_INSTRUCTIONS TO FOLLOW:_ Please output exactly the part of the records below that opens with the line containing "- surface reaction" and closes with the line containing "- Si3H8* → SiH3SiHSiH3*", both lines included, and nothing else.
*** Block opens ***
- the reaction O2* → 2 O* on Rh(211) precovered with 16.9 O per nm², 1.07 nm² cell: harmonic transition-state theory on rev-vdW-DF2 (remark: this method missed its lab check on clean surfaces' barriers; the surface itself rearranges; an adsorbed state may be short-lived; the layer has a lower arrangement that the search missed; may include a further rebuilding of the surface; the layer is metastable; the products may have a lower form, or attract) base-10 logarithm of the per-site reverse rate constant in s⁻¹ at 300 °C and unit coverages 6.8
- CCHCHCHCCC* → CCHCHCHC* + C2* on Al/Co-terminated CoAl(110): harmonic transition-state theory on RPBE//rev-vdW-DF2 (remark: the program warned about an electronic state) base-10 logarithm of the per-site reverse rate constant in s⁻¹ at 300 °C and unit coverages 2.3
- TaHCl4* + H* → TaCl4* + H2* on Al-terminated Al3Ta(110): harmonic transition-state theory on rev-vdW-DF2 (remark: this method missed its lab check on barriers; the program warned about an electronic state) base-10 logarithm of the per-site reverse rate constant in s⁻¹ at 300 °C and unit coverages -0.7
- TiCpCl3 dechlorination (TiCpCl3* + AlH(CH3)2* → TiCpCl2* + AlH(CH3)2Cl*) on the Al termination of γ-TiAl(110): harmonic transition-state theory on r2SCAN+rVV10//rev-vdW-DF2 (remark: the same calculation in rev-vdW-DF2 missed its lab check on barriers; a bond is so stretched that an adsorbate may be little more than its pieces; the energy of spin polarization is rev-vdW-DF2's; DFT didn't follow the whole path; the slab's lower magnetic state isn't used) base-10 logarithm of the per-site reverse rate constant in s⁻¹ at 300 °C and unit coverages -0.4
- reaction Al(CH3)2(Cp)* → Al(CH3)(Cp)* + CH3* on Al-terminated θ-CuAl2(001): harmonic transition-state theory on optB88-vdW//rev-vdW-DF2 (remark: the same calculation in rev-vdW-DF2 missed its lab check on barriers; a bond is so stretched that an adsorbate may be little more than its pieces) base-10 logarithm of the per-site reverse rate constant in s⁻¹ at 300 °C and unit coverages 8.1
- the reaction SiH4* → SiH3* + H* on Si-terminated C54-TiSi2(111) precovered with 4.4 CH3CH(CH3)O per nm², 1.36 nm² cell: harmonic transition-state theory on rev-vdW-DF2 (remark: this method missed its lab check on clean surfaces' barriers; the surface itself rearranges; an adsorbed state may be short-lived; the layer has a lower arrangement that the search missed; counts from the reactant's rearranged layer; the top may be too high, as its layer is in a higher form than the reactant's; the search may have missed a lower arrangement of the layer) base-10 logarithm of the per-site reverse rate constant in s⁻¹ at 300 °C and unit coverages 7.8
- CH2CH* → CH2C* + H* on the Si-terminated tetragonal WSi2(112) surface: harmonic transition-state theory on rev-vdW-DF2 (remark: this method missed its lab check on barriers; the surface itself rearranges; the barrier may be too low, as DFT didn't follow the whole path) base-10 logarithm of the per-site reverse rate constant in s⁻¹ at 300 °C and unit coverages 3.5
- surface reaction BBr(ads) → B(ads) + Br(ads) on Mo(111): harmonic transition-state theory on rev-vdW-DF2 (remark: this method missed its lab check on barriers; no saddle, as the path falls straight to the products; a reactant or product has no intact minimum) base-10 logarithm of the per-site reverse rate constant in s⁻¹ at 300 °C and unit coverages -13.6
- the reaction CH2N* → HCN* + H* on Si-terminated NbSi2(10-12): harmonic transition-state theory on optB88-vdW//rev-vdW-DF2 (remark: the same calculation in rev-vdW-DF2 missed its lab check on barriers) base-10 logarithm of the per-site reverse rate constant in s⁻¹ at 300 °C and unit coverages 2.5
- the reaction cyclo[CH(SiI)CHCHCHCH]* → cyclo[CH(Si)CHCHCHCH]* + I* on Si-terminated hexagonal MoSi2(10-11): harmonic transition-state theory on r2SCAN+rVV10//rev-vdW-DF2 (remark: the same calculation in rev-vdW-DF2 missed its lab check on barriers; the surface itself rearranges) base-10 logarithm of the per-site reverse rate constant in s⁻¹ at 300 °C and unit coverages 1.6
- RuO3(OH)* fragmentation step giving RuO3* + OH* on an Ru(10-11) slab: harmonic transition-state theory on optB88-vdW//rev-vdW-DF2 (remark: the same calculation in rev-vdW-DF2 missed its lab check on barriers) base-10 logarithm of the per-site reverse rate constant in s⁻¹ at 300 °C and unit coverages 9.4
- Si3H8* → SiH3SiHSiH3* + H* on the Si-terminated TaSi2(10-12) surface: harmonic transition-state theory on rev-vdW-DF2 (remark: this method missed its lab check on barriers; an adsorbate has partly split; the barrier may be too low, as DFT didn't follow the whole path; it probably has a faster way to split) base-10 logarithm of the per-site reverse rate constant in s⁻¹ at 300 °C and unit coverages 4.7
- the reaction TiCl* + H* → Ti* + HCl* on Al-terminated Al3Ti(110): harmonic transition-state theory on optB88-vdW//rev-vdW-DF2 (remark: the same calculation in rev-vdW-DF2 missed its lab check on barriers) base-10 logarithm of the per-site reverse rate constant in s⁻¹ at 300 °C and unit coverages 11.9
- CH3C(CH2)CH3(ads) → CH3C(CH2)CH2(ads) + H(ads) on RhAl(110) with mixed Al/Rh termination: harmonic transition-state theory on RPBE//rev-vdW-DF2 base-10 logarithm of the per-site reverse rate constant in s⁻¹ at 300 °C and unit coverages 6.2, base-10 logarithm of the reactive sticking coefficient at 300 °C -11.9
- MoF5* → MoF4* + F* on the Si-terminated Mo3Si(110) surface: harmonic transition-state theory on rev-vdW-DF2 (remark: this method missed its lab check on barriers; a bond is so stretched that an adsorbate may be little more than its pieces; further bonds break past the saddle) base-10 logarithm of the per-site reverse rate constant in s⁻¹ at 300 °C and unit coverages 3.9
- SiH3SiH* → SiH3* + SiH* on Ru/Si-terminated RuSi(110) with the CsCl structure: harmonic transition-state theory on RPBE//rev-vdW-DF2 base-10 logarithm of the per-site reverse rate constant in s⁻¹ at 300 °C and unit coverages 7.8
- elementary step SiClI2* → SiI2* + Cl* on the Si-terminated (011) surface of PtSi (axes b < a < c): harmonic transition-state theory on RPBE//rev-vdW-DF2 (remark: an earlier saddle may be higher; further bonds break past the saddle) base-10 logarithm of the per-site reverse rate constant in s⁻¹ at 300 °C and unit coverages 9.3
- Al–I scission in adsorbed Al(CH3CH(CH2)CH3)2I yielding surface-bound Al(CH3CH(CH2)CH3)2 and I fragments on Al/Sc-terminated Al3Sc(111): harmonic transition-state theory on RPBE//rev-vdW-DF2 base-10 logarithm of the per-site reverse rate constant in s⁻¹ at 300 °C and unit coverages 8.4, base-10 logarithm of the reactive sticking coefficient at 300 °C -4.5
- the reaction SiI2N(C(CH3)(NCH(CH3)2))(CH(CH3)2)* → SiIN(C(CH3)(NCH(CH3)2))(CH(CH3)2)* + I* on Ni/Si-terminated NiSi(111): harmonic transition-state theory on RPBE//rev-vdW-DF2 (remark: the surface itself rearranges; the saddle has no imaginary mode on a rigid slab; close to its periodic image, so may depend on the cell's size) base-10 logarithm of the per-site reverse rate constant in s⁻¹ at 300 °C and unit coverages 8.7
*** Block closes ***
_SOLUTION BELOW:_
- surface reaction BBr(ads) → B(ads) + Br(ads) on Mo(111): harmonic transition-state theory on rev-vdW-DF2 (remark: this method missed its lab check on barriers; no saddle, as the path falls straight to the products; a reactant or product has no intact minimum) base-10 logarithm of the per-site reverse rate constant in s⁻¹ at 300 °C and unit coverages -13.6
- the reaction CH2N* → HCN* + H* on Si-terminated NbSi2(10-12): harmonic transition-state theory on optB88-vdW//rev-vdW-DF2 (remark: the same calculation in rev-vdW-DF2 missed its lab check on barriers) base-10 logarithm of the per-site reverse rate constant in s⁻¹ at 300 °C and unit coverages 2.5
- the reaction cyclo[CH(SiI)CHCHCHCH]* → cyclo[CH(Si)CHCHCHCH]* + I* on Si-terminated hexagonal MoSi2(10-11): harmonic transition-state theory on r2SCAN+rVV10//rev-vdW-DF2 (remark: the same calculation in rev-vdW-DF2 missed its lab check on barriers; the surface itself rearranges) base-10 logarithm of the per-site reverse rate constant in s⁻¹ at 300 °C and unit coverages 1.6
- RuO3(OH)* fragmentation step giving RuO3* + OH* on an Ru(10-11) slab: harmonic transition-state theory on optB88-vdW//rev-vdW-DF2 (remark: the same calculation in rev-vdW-DF2 missed its lab check on barriers) base-10 logarithm of the per-site reverse rate constant in s⁻¹ at 300 °C and unit coverages 9.4
- Si3H8* → SiH3SiHSiH3* + H* on the Si-terminated TaSi2(10-12) surface: harmonic transition-state theory on rev-vdW-DF2 (remark: this method missed its lab check on barriers; an adsorbate has partly split; the barrier may be too low, as DFT didn't follow the whole path; it probably has a faster way to split) base-10 logarithm of the per-site reverse rate constant in s⁻¹ at 300 °C and unit coverages 4.7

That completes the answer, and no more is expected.